THE PROBLEM
Reproduce word for word the lines between those holding "When CdTe in" and "We ran GGA-PBEsol on CsRbSnF6", inclusive, and nothing else from the data below.
-----
When LiScBr4 in Cmmm is calculated with PBE+D3(BJ), the D_calc is 3.866 g/cm^3, the mean nearest-neighbour (NN) spacing is 2.630 Å, the length of lattice vector a is 8.703 Å, the unit-cell parameter b is 9.416 Å, the lattice parameter c is 3.895 Å and the mean distance d_avg of the 6 nearest atoms from the Sc site is 2.651 Å.

We ran GGA-PBE on Hf3Pt2Si3 in Cmcm and found that its D_calc is 12.59 g/cm^3, its mean nearest-neighbour (NN) spacing is 2.530 Å, its length of lattice vector a is 3.954 Å, its unit-cell parameter b is 10.28 Å, its lattice parameter c is 13.10 Å and its mean distance d_avg of the 4 nearest atoms from the Pt site is 2.462 Å.

We ran GGA-PBE on tetragonal SrTiO3 in I4/mcm and found that its D_calc is 4.984 g/cm^3, its mean nearest-neighbour (NN) spacing is 2.115 Å, its length of lattice vector a is 5.564 Å, its lattice parameter c is 7.900 Å and its smallest separation between any titanium atom and another atom is 1.973 Å. Experiment gives SrTiO3 (I4/mcm) a = 5.51, c = 7.798 Å (tetragonal, below 105 K). Experiment gives SrTiO3 (Pm-3m) a density of 5.13 g/cm³ (synthetic).

We ran PBE+D3(BJ) on CdI2-type TiTe2 and found that its D_calc is 6.670 g/cm^3, its mean nearest-neighbour (NN) spacing is 2.748 Å, its length of lattice vector a is 3.696 Å, its lattice parameter c is 6.377 Å and its mean distance d_avg of the 6 nearest atoms from the Ti site is 2.748 Å. When it is measured, the density is 6.34 g/cm³ (hexagonal) and a = 3.766, c = 6.491 Å (octahedral coordination).

When Na4H3F in Pm-3m (uniaxial strain ε = +0.5% along [110]) is calculated with GGA-PBEsol, the D_calc is 1.766 g/cm^3, the mean nearest-neighbour (NN) spacing is 2.370 Å, the minimum distance from H to its nearest neighbors is 2.370 Å, the distance from H to its farthest first-shell neighbor is 2.378 Å and the average transverse strain is -0.096 %.

We ran GGA-PBEsol on Ti3W3Al2C4 in P3m1 and found that its D_calc is 9.192 g/cm^3, its mean nearest-neighbour (NN) spacing is 2.214 Å, its length of lattice vector a is 2.992 Å, its lattice parameter c is 18.58 Å and its average distance from the Ti site to its first coordination shell is 2.125 Å.

When Ag2Sn in R-3m is calculated with GGA-PBEsol, the D_calc is 9.510 g/cm^3, the mean nearest-neighbour (NN) spacing is 2.871 Å, the length of lattice vector a is 3.133 Å, the lattice parameter c is 20.61 Å and the mean distance d_avg of the 12 nearest atoms from the Sn site is 3.050 Å.

When CdTe in P63mc is calculated with GGA-PBEsol, the D_calc is 5.885 g/cm^3, the mean nearest-neighbour (NN) spacing is 2.801 Å, the length of lattice vector a is 4.574 Å, the lattice parameter c is 22.43 Å and the mean distance d_avg of the 4 nearest atoms from the Cd site is 2.802 Å. As measured, CdTe (F-43m) has a density of 5.84 g/cm³.

We ran PBE+D3(BJ) on CuBi2ScSe5 in P3m1 and found that its D_calc is 6.847 g/cm^3, its mean nearest-neighbour (NN) spacing is 2.689 Å, its length of lattice vector a is 4.042 Å, its lattice parameter c is 15.79 Å and its mean distance d_avg of the 6 nearest atoms from the Sc site is 2.749 Å.

We ran GGA-PBEsol on CsRbSnF6 in P3m1 and found that its D_calc is 4.600 g/cm^3, its mean nearest-neighbour (NN) spacing is 2.218 Å, its length of lattice vector a is 6.182 Å, its lattice parameter c is 4.920 Å and its mean distance d_avg of the 6 nearest atoms from the Sn site is 1.988 Å.

When TaRuIrCo in Pmmm is calculated with GGA-PBEsol, the D_calc is 16.29 g/cm^3, the mean nearest-neighbour (NN) spacing is 2.664 Å, the length of lattice vector a is 3.762 Å, the unit-cell parameter b is 3.775 Å, the lattice parameter c is 3.828 Å and the mean distance d_avg of the 12 nearest atoms from the Ta site is 2.679 Å.

When NaCoF3 in Cmcm is calculated with GGA-PBEsol, the D_calc is 4.132 g/cm^3, the mean nearest-neighbour (NN) spacing is 2.077 Å, the length of lattice vector a is 2.959 Å, the unit-cell parameter b is 10.23 Å, the lattice parameter c is 7.380 Å and the mean distance d_avg of the 6 nearest atoms from the Co site is 2.029 Å.

When PbFe2HfO6 in R32 is calculated with GGA-PBEsol, the D_calc is 9.161 g/cm^3, the mean nearest-neighbour (NN) spacing is 1.996 Å, the length of lattice vector a is 5.404 Å, the lattice parameter c is 12.76 Å and the mean distance d_avg of the 12 nearest atoms from the Pb site is 2.713 Å.

We ran PBE+D3(BJ) on Al2SeTe2 in R-3m and found that its D_calc is 5.233 g/cm^3, its mean nearest-neighbour (NN) spacing is 2.691 Å, its length of lattice vector a is 3.850 Å, its lattice parameter c is 28.78 Å and its mean distance d_avg of the 6 nearest atoms from the Al site is 2.730 Å.

When Na6CSe in P-6m2 is calculated with GGA-PBEsol, the D_calc is 2.117 g/cm^3, the mean nearest-neighbour (NN) spacing is 2.661 Å, the length of lattice vector a is 4.868 Å, the lattice parameter c is 8.749 Å and the mean distance d_avg of the 11 nearest atoms from the Se site is 3.161 Å.

We ran GGA-PBEsol on Ba3HfSn2O9 in Cmmm and found that its D_calc is 7.630 g/cm^3, its mean nearest-neighbour (NN) spacing is 2.232 Å, its length of lattice vector a is 5.834 Å, its unit-cell parameter b is 17.50 Å, its lattice parameter c is 4.143 Å and its mean distance d_avg of the 5 nearest atoms from the Sn site is 2.065 Å.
-----
RESPONSE BOX
When CdTe in P63mc is calculated with GGA-PBEsol, the D_calc is 5.885 g/cm^3, the mean nearest-neighbour (NN) spacing is 2.801 Å, the length of lattice vector a is 4.574 Å, the lattice parameter c is 22.43 Å and the mean distance d_avg of the 4 nearest atoms from the Cd site is 2.802 Å. As measured, CdTe (F-43m) has a density of 5.84 g/cm³.

We ran PBE+D3(BJ) on CuBi2ScSe5 in P3m1 and found that its D_calc is 6.847 g/cm^3, its mean nearest-neighbour (NN) spacing is 2.689 Å, its length of lattice vector a is 4.042 Å, its lattice parameter c is 15.79 Å and its mean distance d_avg of the 6 nearest atoms from the Sc site is 2.749 Å.

We ran GGA-PBEsol on CsRbSnF6 in P3m1 and found that its D_calc is 4.600 g/cm^3, its mean nearest-neighbour (NN) spacing is 2.218 Å, its length of lattice vector a is 6.182 Å, its lattice parameter c is 4.920 Å and its mean distance d_avg of the 6 nearest atoms from the Sn site is 1.988 Å.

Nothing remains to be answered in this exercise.